- [THE PROBLEM]: Every entry below needs to be repeated exactly as written.

----- MATERIALS PROVIDED

Estimates, from a fitted model

Columns: ML-estimated resistivity [μΩ·cm]; ML-estimated polycrystalline bulk modulus [GPa]; ML-estimated heat of formation [eV/atom]
LaCuBi 113 64 -0.67
GdAsPd 166 98 -1.24
FeSb (iron monoantimonide) 265 84 -0.08
Na6Fe7Bi16 242 36.5 -0.07
YTa3 87 128 0.05
GdSiRh3 113 165 -0.90
ordered Hf1.5Zr0.5O 48.0 183 -1.99
LaCeAlSi3 72 81 -0.73
NbMn2B4 52 234 -0.57
TbHoFe5Hg3Pb7 149 71 -0.12
Sn0.39Ge0.61 40.6 63 0.01
Ta3V5 75 191 -0.10
VGa 40.9 145 -0.30
Ca3Al4Sn13 49.0 49.2 -0.27
Ti2Ga2P3 62 98 -0.84
CeCo9Si2 93 175 -0.33
BaRu2 132 91 0.17
C0.04La1.96LuO2 81 62 -2.50
MgSn 12.6 41.1 -0.20
Sr2Mg3Cu9Sb7 39.3 66 -0.38
Pr2Sn 193 52 -0.73
Na5Cr3N (Pnma) 79 26.1 -0.02
Ba7MnSn3Ge7 192 38.2 -0.64
Ni2GeGa 39.6 151 -0.35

Estimates, from a fitted model

# ML-estimated band gap [eV]; ML-estimated Debye temperature [K]; ML-estimated thermal conductivity [W/(m K)]
Cd4GeS6Co0.0045Mn0.0005 2.50 226 1.64
C0.96N0.04 2.09 1011 108
Cd4LiAl5S12 3.57 292 1.91
MgTi$_{0.94}$Zr$_{0.06}$O$_{3}$ 3.99 686 4.83
Ag$_{2}$SnTe$_{3}$ 0.23 144 0.57
Ge$_{0.3}$S$_{2}$Sn$_{0.7}$ 2.71 212 2.49
CrO$_{6}$Sc$_{3}$ 3.53 668 6.4
AgS$_{2}$Sc 2.07 264 1.37
Cu$_{0.78}$In$_{0.25}$Ga$_{0.75}$Se$_{2}$ 1.45 241 2.60
In$_{6}$O$_{13}$Sr$_{2}$Zn$_{2}$ 3.24 387 2.83
Zn3MgSe4 2.97 268 5.0
Cs6K5Y3RuBr24 2.23 128 0.493
BaO$_{2}$SeSn 1.77 302 3.27
Cu2O0.84I0.16 2.18 184 2.22
GaMg$_{2}$Te$_{5}$Y 1.20 202 1.03
Ba$_{3}$Er$_{2}$P$_{3.96}$Ta$_{0.04}$S$_{16}$ 3.18 242 0.94
Ba$_{2}$GaO$_{4}$ 3.94 317 2.17
Sc$_{0.18}$Yb$_{1.82}$Si$_{2}$O$_{7}$ 4.14 498 4.24
Sn0.5Pd0.5H16F4O8 3.84 346 1.48
CuC$_{0.99}$S$_{0.99}$N$_{0.92}$I$_{0.08}$ [R3m] 3.80 251 2.19
In2NdP3O12 4.55 454 3.11
Gd0.75Dy0.25CuO2 [Pnma] 3.54 307 3.27
Ca$_{2}$Sn$_{0.2}$Ge$_{0.8}$S$_{4}$ 2.73 302 1.77
Y1.26Bi0.74Se3 0.70 217 0.87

----------

- [RESPONSE FOR THIS EXERCISE]:
Estimates, from a fitted model

Columns: ML-estimated resistivity [μΩ·cm]; ML-estimated polycrystalline bulk modulus [GPa]; ML-estimated heat of formation [eV/atom]
LaCuBi 113 64 -0.67
GdAsPd 166 98 -1.24
FeSb (iron monoantimonide) 265 84 -0.08
Na6Fe7Bi16 242 36.5 -0.07
YTa3 87 128 0.05
GdSiRh3 113 165 -0.90
ordered Hf1.5Zr0.5O 48.0 183 -1.99
LaCeAlSi3 72 81 -0.73
NbMn2B4 52 234 -0.57
TbHoFe5Hg3Pb7 149 71 -0.12
Sn0.39Ge0.61 40.6 63 0.01
Ta3V5 75 191 -0.10
VGa 40.9 145 -0.30
Ca3Al4Sn13 49.0 49.2 -0.27
Ti2Ga2P3 62 98 -0.84
CeCo9Si2 93 175 -0.33
BaRu2 132 91 0.17
C0.04La1.96LuO2 81 62 -2.50
MgSn 12.6 41.1 -0.20
Sr2Mg3Cu9Sb7 39.3 66 -0.38
Pr2Sn 193 52 -0.73
Na5Cr3N (Pnma) 79 26.1 -0.02
Ba7MnSn3Ge7 192 38.2 -0.64
Ni2GeGa 39.6 151 -0.35

Estimates, from a fitted model

# ML-estimated band gap [eV]; ML-estimated Debye temperature [K]; ML-estimated thermal conductivity [W/(m K)]
Cd4GeS6Co0.0045Mn0.0005 2.50 226 1.64
C0.96N0.04 2.09 1011 108
Cd4LiAl5S12 3.57 292 1.91
MgTi$_{0.94}$Zr$_{0.06}$O$_{3}$ 3.99 686 4.83
Ag$_{2}$SnTe$_{3}$ 0.23 144 0.57
Ge$_{0.3}$S$_{2}$Sn$_{0.7}$ 2.71 212 2.49
CrO$_{6}$Sc$_{3}$ 3.53 668 6.4
AgS$_{2}$Sc 2.07 264 1.37
Cu$_{0.78}$In$_{0.25}$Ga$_{0.75}$Se$_{2}$ 1.45 241 2.60
In$_{6}$O$_{13}$Sr$_{2}$Zn$_{2}$ 3.24 387 2.83
Zn3MgSe4 2.97 268 5.0
Cs6K5Y3RuBr24 2.23 128 0.493
BaO$_{2}$SeSn 1.77 302 3.27
Cu2O0.84I0.16 2.18 184 2.22
GaMg$_{2}$Te$_{5}$Y 1.20 202 1.03
Ba$_{3}$Er$_{2}$P$_{3.96}$Ta$_{0.04}$S$_{16}$ 3.18 242 0.94
Ba$_{2}$GaO$_{4}$ 3.94 317 2.17
Sc$_{0.18}$Yb$_{1.82}$Si$_{2}$O$_{7}$ 4.14 498 4.24
Sn0.5Pd0.5H16F4O8 3.84 346 1.48
CuC$_{0.99}$S$_{0.99}$N$_{0.92}$I$_{0.08}$ [R3m] 3.80 251 2.19
In2NdP3O12 4.55 454 3.11
Gd0.75Dy0.25CuO2 [Pnma] 3.54 307 3.27
Ca$_{2}$Sn$_{0.2}$Ge$_{0.8}$S$_{4}$ 2.73 302 1.77
Y1.26Bi0.74Se3 0.70 217 0.87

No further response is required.